EXERCISE BRIEF | From the line with "Φ 4.72 eV |" to the line with "bandgap 4.45 eV |", retype every line exactly, including those two, and leave out the rest of the data below.

Stored data entries |
* * *

| compound | symmetry | case | theory | remark | result |
|---|---|---|---|---|---|
| amorphous Ga0.8Ca0.2O1.4 on GaAs | - | - | ML-r2SCAN with hybrid band edges | a learned potential made the glass; this method failed a lab check | conduction band offset (CBO, the insulator relative to the semiconductor) 0.31 eV |
| amorphous Co69P31 | - | - | ML-r2SCAN meta-GGA | a learned potential made the glass | formation energy per atom (E_form) -0.23 eV atom⁻¹ |
| β-Al0.25In0.25Ga1.5O3/β-Al1.5Ga0.5O3 on β-Al0.25In0.25Ga1.5O3(001) | - | - | an ML model of a dielectric-dependent hybrid+SOC | this method failed a lab check | conduction band lineup (second layer measured from the first layer) 1.18 eV |
| YSb3S6 | Pmn2_1, No. 31 | - | ML-r2SCAN meta-GGA | - | hole effective mass mp* 1.32 m₀ |
| RbLa(SO4)F2 | Pna2_1, No. 33 | - | ML-r2SCAN meta-GGA | without LO-TO splitting | highest-frequency Γ mode without LO–TO splitting 1187 cm-1 |
| Ba7MgSe4S4 | P21/m | - | ML-r2SCAN and r2SCAN+rVV10 | - | high-frequency dielectric constant 4.68 |
| Sc4GeAsSe2 | P2/m, No. 10 | - | ML-r2SCAN meta-GGA | - | shear modulus 58 GPa |
| Pd2Ge5 | C2/c, No. 15 | (1 0 0) facet | ML-DFT-LDA | - | work function Φ 4.72 eV |
| 56HfO2-24SiO2-11TiO2-9ZrO2 glass (mol%) | - | - | ML-r2SCAN with HSE06's shift | a learned potential made the glass; this method failed a lab check | estimated Tauc-plot optical bandgap 4.45 eV |
| Ni2ZnSi2O7 | P-42_1m, No. 113 | Va_{O}^{0}, O-rich | ML-r2SCAN meta-GGA | - | defect formation enthalpy ΔHf 4.96 eV |
| Ta0.86Al0.14O1.357N0.668 glass | - | - | ML-r2SCAN meta-GGA | a learned potential made the glass | static dielectric constant ε0 21.4 |
| BaGa2GeTe5 | I-4 | - | ML-r2SCAN meta-GGA | - | high-frequency dielectric constant 9.8 |
| VO(PO4) | P2_1/c, No. 14 | Va_{P}^{0}, P-rich | ML-r2SCAN meta-GGA | - | defect formation enthalpy ΔHf 11.98 eV |
| CuScSe2 | P3m1 | - | ML-r2SCAN+rVV10 | - | estimated band-gap energy 0.87 eV |
| Zn3Bi2S6 | R3 | - | ML-HSE06 hybrid DFT | - | high-frequency dielectric constant 6.55 |
| 26.6Al2O3-40.5ZrO2-32.9HfO2 glass (mol%) | - | - | ML-r2SCAN+rVV10 | a learned potential made the glass | elastic modulus (E) 147 GPa |
| Fdd2 Sr3P4(110) on F-43m GaAs(100) | - | - | ML-r2SCAN+rVV10 | this method failed a lab check | interface separation energy 1.02 J m⁻² |
| C12H14N4Se4 | P-1, No. 2 | - | ML-r2SCAN+rVV10 | - | conduction-band effective mass 2.64 m₀ |
| amorphous K23Se77 | - | - | ML-r2SCAN+rVV10 | a learned potential made the glass | formation energy per atom (E_form) -0.26 eV atom⁻¹ |
| Cs2Mg25Te26 | P-4m2, No. 115 | - | ML-r2SCAN+rVV10 | - | conduction-band effective mass 0.30 m₀ |
| 64.2TiO2-16Bi2O3-7.4Ta2O5-12.3HfO2 glass (mol%) | - | - | ML-r2SCAN with HSE06's shift | a learned potential made the glass; this method failed a lab check | estimated Tauc-plot optical bandgap 3.84 eV |
| Co7NiFe16 | Fm-3m, No. 225 | diffusion of interstitial Fe, path: the easiest | ML-r2SCAN on a learned potential's paths | - | migration energy ΔEm 0.41 eV |
| Cs2LiPO4 | F-43m | (110) surface | ML-RPBE | - | E_ads of OH (RPBE) 1.19 eV |
| 59.3SiO2-16.3Y2O3-24.4MgO glass (mol%) | - | - | ML-HSE06 hybrid DFT | a learned potential made the glass | estimated bandgap with tail states 5.64 eV |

* * *

REPLY TO THE EXERCISE |
| Pd2Ge5 | C2/c, No. 15 | (1 0 0) facet | ML-DFT-LDA | - | work function Φ 4.72 eV |
| 56HfO2-24SiO2-11TiO2-9ZrO2 glass (mol%) | - | - | ML-r2SCAN with HSE06's shift | a learned potential made the glass; this method failed a lab check | estimated Tauc-plot optical bandgap 4.45 eV |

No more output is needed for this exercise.